TASK BRIEF — Copy out, unchanged, every line from the start of the records to the line that contains "Within DFT-PBEsol, a neutral cobalt", and stop there.

Stored items:
Within DFT (r2SCAN), a neutral Hg-on-Te antisite (next to 4 Hg) in BeHg3Se2Te2 (Pmm2) (32-atom cell) is found to have a mean radial shift ⟨Δr⟩ of the defect's first neighbours (negative if inward) of -0.014 angstrom and a largest host-atom relaxation distance of 0.768 angstrom.

Within DFT-PBEsol, a neutral cobalt vacancy (site 3 of 3) in CrCo₇ intermetallic (P6̄m2, #187) (supercell of 24 atoms) (remark: doubtful) is found to have a mean radial shift ⟨Δr⟩ of the defect's first neighbours (negative if inward) of -0.022 angstrom and a largest host-atom relaxation distance of 0.057 angstrom.

A neutral copper vacancy in barium copper fluoride Ba₂CuF₆ (Cmce, #64) (supercell of 36 atoms) was studied in DFT (r2SCAN), where its mean radial shift ⟨Δr⟩ of the defect's first neighbours (negative if inward) equals 0.284 angstrom and its largest host-atom relaxation distance equals 0.692 angstrom.

Within DFT (r2SCAN), a neutral Te vacancy (site 2 of 2) in BaPdTe (P-6m2) (36-atom cell) is found to have a mean radial shift ⟨Δr⟩ of the defect's first neighbours (negative if inward) of 0.174 angstrom and a largest host-atom relaxation distance of 0.174 angstrom.

A neutral copper vacancy in CaCuZnAl intermetallic (R3m, #160) (supercell of 32 atoms) was studied in DFT (r2SCAN), where its mean radial shift ⟨Δr⟩ of the defect's first neighbours (negative if inward) equals -0.020 angstrom and its largest host-atom relaxation distance equals 0.179 angstrom.

A neutral selenium vacancy (site 3 of 7) in TaMo₃Se₇Te (Cm, #8) (supercell of 24 atoms) was studied in r2SCAN+rVV10, where its mean radial shift ⟨Δr⟩ of the defect's first neighbours (negative if inward) equals -0.141 angstrom and its largest host-atom relaxation distance equals 0.178 angstrom.

Within DFT-PBEsol, a neutral zirconium vacancy (11-fold site) in Zr₅Zn₂Sn intermetallic (Fmmm, #69) (supercell of 32 atoms) is found to have a mean radial shift ⟨Δr⟩ of the defect's first neighbours (negative if inward) of -0.052 angstrom and a largest host-atom relaxation distance of 0.246 angstrom.

A neutral iridium vacancy (6-fold site) in yttrium iridium boride Y₃Ir₇B₂ (C2/m, #12) (supercell of 36 atoms) was studied in DFT (r2SCAN), where its mean radial shift ⟨Δr⟩ of the defect's first neighbours (negative if inward) equals 0.009 angstrom and its largest host-atom relaxation distance equals 0.087 angstrom.

A neutral Ge vacancy (site 1 of 5) in SnGe9 (I-4m2) (30-atom cell) was studied in DFT (r2SCAN), where its mean radial shift ⟨Δr⟩ of the defect's first neighbours (negative if inward) equals -0.194 angstrom and its largest host-atom relaxation distance equals 0.221 angstrom.

A neutral silicon-on-antimony antisite in Zr₆SiSb₂ (P31m, #157) (supercell of 27 atoms) was studied in DFT (r2SCAN), where its mean radial shift ⟨Δr⟩ of the defect's first neighbours (negative if inward) equals -0.073 angstrom and its largest host-atom relaxation distance equals 0.081 angstrom.

Within DFT (r2SCAN), a neutral antimony-on-ruthenium antisite in hafnium ruthenium antimonide HfRuSb (F4̄3m, #216) (supercell of 24 atoms) is found to have a mean radial shift ⟨Δr⟩ of the defect's first neighbours (negative if inward) of 0.254 angstrom and a largest host-atom relaxation distance of 0.308 angstrom.

A neutral Ta vacancy (site 2 of 2) in Ta2WMoN4 (P2/m) (32-atom cell) was studied in DFT (r2SCAN), where its mean radial shift ⟨Δr⟩ of the defect's first neighbours (negative if inward) equals 0.026 angstrom and its largest host-atom relaxation distance equals 0.096 angstrom.

A neutral barium vacancy in Ba₂SrAg₆ intermetallic (P3̄1m, #162) (supercell of 27 atoms) was studied in DFT (r2SCAN), where its mean radial shift ⟨Δr⟩ of the defect's first neighbours (negative if inward) equals -0.077 angstrom and its largest host-atom relaxation distance equals 0.135 angstrom.

Within r2SCAN+rVV10, a neutral molybdenum-on-tellurium antisite (site 2 of 6) in WMo₃S₂Te₆ (Cm, #8) (supercell of 24 atoms) is found to have a mean radial shift ⟨Δr⟩ of the defect's first neighbours (negative if inward) of -0.206 angstrom and a largest host-atom relaxation distance of 0.290 angstrom.

Within DFT (r2SCAN), a neutral P vacancy (4-fold site) in Ca2ScPt7P3 (I-4m2) (26-atom cell) is found to have a mean radial shift ⟨Δr⟩ of the defect's first neighbours (negative if inward) of -0.125 angstrom and a largest host-atom relaxation distance of 0.139 angstrom.

Within DFT-PBEsol, a neutral gallium vacancy (next to 10 Ga and 2 Mg) in MgGa₅ intermetallic (R32, #155) (supercell of 24 atoms) is found to have a mean radial shift ⟨Δr⟩ of the defect's first neighbours (negative if inward) of -0.058 angstrom and a largest host-atom relaxation distance of 0.215 angstrom.

Within DFT (r2SCAN), a neutral calcium-on-magnesium antisite in CaMg₂Cu₂ intermetallic (I4/mmm, #139) (supercell of 25 atoms) is found to have a mean radial shift ⟨Δr⟩ of the defect's first neighbours (negative if inward) of 0.123 angstrom and a largest host-atom relaxation distance of 0.152 angstrom.

A neutral rhodium vacancy in barium iridium rhodium silicide BaIrRhSi₂ (I4̄m2, #119) (supercell of 25 atoms) was studied in DFT (r2SCAN), where its mean radial shift ⟨Δr⟩ of the defect's first neighbours (negative if inward) equals -0.236 angstrom and its largest host-atom relaxation distance equals 0.264 angstrom.

A neutral selenium vacancy (site 2 of 3) in lead tin selenide Pb₅SnSe₆ (P3̄m1, #164) (supercell of 36 atoms) was studied in DFT (r2SCAN), where its mean radial shift ⟨Δr⟩ of the defect's first neighbours (negative if inward) equals -0.090 angstrom and its largest host-atom relaxation distance equals 0.095 angstrom.

Within DFT (r2SCAN), a neutral phosphorus vacancy in Zr₂Cu₂Si₂AsP (P4mm, #99) (supercell of 32 atoms) is found to have a mean radial shift ⟨Δr⟩ of the defect's first neighbours (negative if inward) of -0.110 angstrom and a largest host-atom relaxation distance of 0.114 angstrom.

Within r2SCAN+D3(BJ), a neutral bismuth-on-tellurium antisite (site 6 of 7) in Bi₅SbSe₂Te₇ (P1, #1) (supercell of 30 atoms) is found to have a mean radial shift ⟨Δr⟩ of the defect's first neighbours (negative if inward) of -0.011 angstrom and a largest host-atom relaxation distance of 0.103 angstrom.

A neutral Na vacancy (7-fold site) in Na2HSI (P21/m) (40-atom cell) was studied in DFT (r2SCAN), where its mean radial shift ⟨Δr⟩ of the defect's first neighbours (negative if inward) equals -0.028 angstrom and its largest host-atom relaxation distance equals 0.547 angstrom.

Within hybrid DFT (HSE06), a neutral Sn vacancy in Ba3SnS4 (Pmm2) (32-atom cell) is found to have a mean radial shift ⟨Δr⟩ of the defect's first neighbours (negative if inward) of 0.707 angstrom and a largest host-atom relaxation distance of 1.728 angstrom.

Within DFT (r2SCAN), a neutral zinc-on-gold antisite in Ca₂Au₃Zn₆ intermetallic (P31m, #157) (supercell of 33 atoms) is found to have a mean radial shift ⟨Δr⟩ of the defect's first neighbours (negative if inward) of -0.057 angstrom and a largest host-atom relaxation distance of 0.109 angstrom.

WRITTEN REPLY —
Within DFT (r2SCAN), a neutral Hg-on-Te antisite (next to 4 Hg) in BeHg3Se2Te2 (Pmm2) (32-atom cell) is found to have a mean radial shift ⟨Δr⟩ of the defect's first neighbours (negative if inward) of -0.014 angstrom and a largest host-atom relaxation distance of 0.768 angstrom.

Within DFT-PBEsol, a neutral cobalt vacancy (site 3 of 3) in CrCo₇ intermetallic (P6̄m2, #187) (supercell of 24 atoms) (remark: doubtful) is found to have a mean radial shift ⟨Δr⟩ of the defect's first neighbours (negative if inward) of -0.022 angstrom and a largest host-atom relaxation distance of 0.057 angstrom.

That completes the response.